What you will do: Output the records below again, precisely as they are written.

Source information:
{"formula": "LaNbO4(001) slab", "sg": "P2/c", "xc": "ML-DFT (r2SCAN)", "surface energy [J/m2]": 0.94}
{"formula": "linnaeite (Co3S4)", "xc": "ML-DFT (r2SCAN)", "remark": "without LO-TO splitting", "top optical phonon [cm-1]": 408}
{"formula": "Ru2B3 on a ZnTe(110) substrate", "xc": "ML-r2SCAN with HSE06 band edges", "remark": "this method failed a lab check", "electron barrier [eV]": 0.95}
{"formula": "Cd2SeTe", "sg": "P-4m2", "xc": "ML-DD-RSH-CAM with spin-orbit coupling", "predicted band gap [eV]": 1.53}
{"formula": "GeI3NaSr3Te4(10-10) slab", "sg": "P6_3", "xc": "ML-DFT (r2SCAN)", "ionization energy [eV]": 5.16}
{"formula": "In(101) on Ti-ended Ti2AlC(0001) (211 MAX structure)", "xc": "ML-r2SCAN+rVV10", "remark": "this method failed a lab check", "work of separation [J/m²]": 3.15}
{"formula": "Ge2SiO6", "sg": "P-421m", "xc": "ML-DFT (r2SCAN)", "mean electron mass [m_e]": 0.36}
{"formula": "Mn2Zn2Te3S", "sg": "C2", "xc": "ML-r2SCAN+rVV10", "mean lattice thermal conductivity with one isotope of each element at 300 K by the Boltzmann equation in r2SCAN [W/(m K)]": 7.1}
{"formula": "MnNd2Pt2", "sg": "C2/m", "xc": "ML-DFT (r2SCAN)", "shear modulus [GPa]": 30.6}
{"formula": "BaSb2Te4", "sg": "Pnma", "case": "neutral vacancy on the Te sublattice (V_Te), Te-rich growth conditions", "xc": "ML-DFT (r2SCAN)", "defect formation energy [eV]": 1.33}
{"formula": "Ba5GaNiGe6", "sg": "P2/m", "case": "Ni and Ge on each other's sites, charge: 0", "xc": "ML-DFT (r2SCAN)", "energy to exchange two nearby atoms [eV]": 1.14}
{"formula": "tetragonal Ba2ZrO4(001)/cubic NaBr(100)", "xc": "ML-r2SCAN+rVV10", "remark": "this method failed a lab check", "work of separation [J/m²]": 0.55}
Neural-network predictions for possibly hypothetical materials (not first-principles results)

Compound & Symmetry & Functional & Remark & Result \\
\hline
film of NbC(100) on LaAsTe(101) & - & ML-r²SCAN+rVV10 & this method failed a lab check & work of separation 0.79 J/m² \\
ordered BeSn0.5Ge0.5Sb2 & No. 82 & ML-r²SCAN & - & mean lattice thermal conductivity with one isotope of each element at 300 K by the Boltzmann equation in r2SCAN 24.3 W/(m K) \\
amorphous Ga47Ge31Ni22 oxide & - & ML-r²SCAN+rVV10 & a learned potential made the glass & density 4.93 g/cm³ \\
CaAg(111)/hexagonal CdSe(10-10) interface, fit 3 & - & ML-r²SCAN+rVV10 with HSE06 band edges & this method failed a lab check & electron barrier -0.20 eV \\
GeS monolayer on a Sb(0001) electrode & - & ML-r²SCAN+rVV10 & - & unrelaxed work of separation 0.32 J/m² \\
HfMo2 on Ga2AsSb(110) & - & ML-r²SCAN with HSE06 band edges & this method failed a lab check & electron barrier 0.05 eV \\
a-Ti0.8Er0.2O1.9 on a 4H-SiC substrate & - & ML-r²SCAN with hybrid band edges & a learned potential made the glass; this method failed a lab check; 4f levels left out & electron barrier -0.39 eV \\
Bi2BaO4 & No. 80 & ML-r²SCAN & - & static dielectric constant 19.5 \\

Estimates, from a fitted model

Each compound, then its ML-estimated electronic dielectric constant
LaMgPO is 6.6
iron copper aluminum sulfide Fe0.7Cu0.3Al2S4 (No. 227) is 7.0
MgSiSb2 is 10.4
cobalt oxide Co2O3 is 8.2
PtBr4 (Pbca) is 5.7
aluminum indium nitride Al0.69In0.31N is 4.70
Co2CdO4 is 5.8
Al3Ga5N8 is 4.68
iron zinc tin chloride Fe0.9Zn0.1SnCl6 is 3.46
ZnSiF6 is 1.97
Ge2In2Te4S is 14.6
SiAs2O7 is 3.02
strontium magnesium oxide Sr0.89Mg0.11O (No. 225) is 3.45
cadmium zinc arsenide Cd0.98Zn0.02As2 is 11.3
cobalt chromium oxide CoCrO3 is 6.9
zinc iron selenide ZnFe2Se4 is 9.8
K3ZnIn3S7 is 4.34
lutetium zirconium selenide Lu2Zr2Se7 is 8.7
Al0.9In0.1N is 4.34
ZnGaO(AlO3) is 3.30
BiMnSbSe4 is 14.7
tantalum zinc selenide Ta2ZnSe5 is 13.3
iron copper chromium sulfide Fe0.59Cu0.41Cr2S4 is 11.7
ZnSi2B2IrO10 is 3.14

Your response:
{"formula": "LaNbO4(001) slab", "sg": "P2/c", "xc": "ML-DFT (r2SCAN)", "surface energy [J/m2]": 0.94}
{"formula": "linnaeite (Co3S4)", "xc": "ML-DFT (r2SCAN)", "remark": "without LO-TO splitting", "top optical phonon [cm-1]": 408}
{"formula": "Ru2B3 on a ZnTe(110) substrate", "xc": "ML-r2SCAN with HSE06 band edges", "remark": "this method failed a lab check", "electron barrier [eV]": 0.95}
{"formula": "Cd2SeTe", "sg": "P-4m2", "xc": "ML-DD-RSH-CAM with spin-orbit coupling", "predicted band gap [eV]": 1.53}
{"formula": "GeI3NaSr3Te4(10-10) slab", "sg": "P6_3", "xc": "ML-DFT (r2SCAN)", "ionization energy [eV]": 5.16}
{"formula": "In(101) on Ti-ended Ti2AlC(0001) (211 MAX structure)", "xc": "ML-r2SCAN+rVV10", "remark": "this method failed a lab check", "work of separation [J/m²]": 3.15}
{"formula": "Ge2SiO6", "sg": "P-421m", "xc": "ML-DFT (r2SCAN)", "mean electron mass [m_e]": 0.36}
{"formula": "Mn2Zn2Te3S", "sg": "C2", "xc": "ML-r2SCAN+rVV10", "mean lattice thermal conductivity with one isotope of each element at 300 K by the Boltzmann equation in r2SCAN [W/(m K)]": 7.1}
{"formula": "MnNd2Pt2", "sg": "C2/m", "xc": "ML-DFT (r2SCAN)", "shear modulus [GPa]": 30.6}
{"formula": "BaSb2Te4", "sg": "Pnma", "case": "neutral vacancy on the Te sublattice (V_Te), Te-rich growth conditions", "xc": "ML-DFT (r2SCAN)", "defect formation energy [eV]": 1.33}
{"formula": "Ba5GaNiGe6", "sg": "P2/m", "case": "Ni and Ge on each other's sites, charge: 0", "xc": "ML-DFT (r2SCAN)", "energy to exchange two nearby atoms [eV]": 1.14}
{"formula": "tetragonal Ba2ZrO4(001)/cubic NaBr(100)", "xc": "ML-r2SCAN+rVV10", "remark": "this method failed a lab check", "work of separation [J/m²]": 0.55}
Neural-network predictions for possibly hypothetical materials (not first-principles results)

Compound & Symmetry & Functional & Remark & Result \\
\hline
film of NbC(100) on LaAsTe(101) & - & ML-r²SCAN+rVV10 & this method failed a lab check & work of separation 0.79 J/m² \\
ordered BeSn0.5Ge0.5Sb2 & No. 82 & ML-r²SCAN & - & mean lattice thermal conductivity with one isotope of each element at 300 K by the Boltzmann equation in r2SCAN 24.3 W/(m K) \\
amorphous Ga47Ge31Ni22 oxide & - & ML-r²SCAN+rVV10 & a learned potential made the glass & density 4.93 g/cm³ \\
CaAg(111)/hexagonal CdSe(10-10) interface, fit 3 & - & ML-r²SCAN+rVV10 with HSE06 band edges & this method failed a lab check & electron barrier -0.20 eV \\
GeS monolayer on a Sb(0001) electrode & - & ML-r²SCAN+rVV10 & - & unrelaxed work of separation 0.32 J/m² \\
HfMo2 on Ga2AsSb(110) & - & ML-r²SCAN with HSE06 band edges & this method failed a lab check & electron barrier 0.05 eV \\
a-Ti0.8Er0.2O1.9 on a 4H-SiC substrate & - & ML-r²SCAN with hybrid band edges & a learned potential made the glass; this method failed a lab check; 4f levels left out & electron barrier -0.39 eV \\
Bi2BaO4 & No. 80 & ML-r²SCAN & - & static dielectric constant 19.5 \\

Estimates, from a fitted model

Each compound, then its ML-estimated electronic dielectric constant
LaMgPO is 6.6
iron copper aluminum sulfide Fe0.7Cu0.3Al2S4 (No. 227) is 7.0
MgSiSb2 is 10.4
cobalt oxide Co2O3 is 8.2
PtBr4 (Pbca) is 5.7
aluminum indium nitride Al0.69In0.31N is 4.70
Co2CdO4 is 5.8
Al3Ga5N8 is 4.68
iron zinc tin chloride Fe0.9Zn0.1SnCl6 is 3.46
ZnSiF6 is 1.97
Ge2In2Te4S is 14.6
SiAs2O7 is 3.02
strontium magnesium oxide Sr0.89Mg0.11O (No. 225) is 3.45
cadmium zinc arsenide Cd0.98Zn0.02As2 is 11.3
cobalt chromium oxide CoCrO3 is 6.9
zinc iron selenide ZnFe2Se4 is 9.8
K3ZnIn3S7 is 4.34
lutetium zirconium selenide Lu2Zr2Se7 is 8.7
Al0.9In0.1N is 4.34
ZnGaO(AlO3) is 3.30
BiMnSbSe4 is 14.7
tantalum zinc selenide Ta2ZnSe5 is 13.3
iron copper chromium sulfide Fe0.59Cu0.41Cr2S4 is 11.7
ZnSi2B2IrO10 is 3.14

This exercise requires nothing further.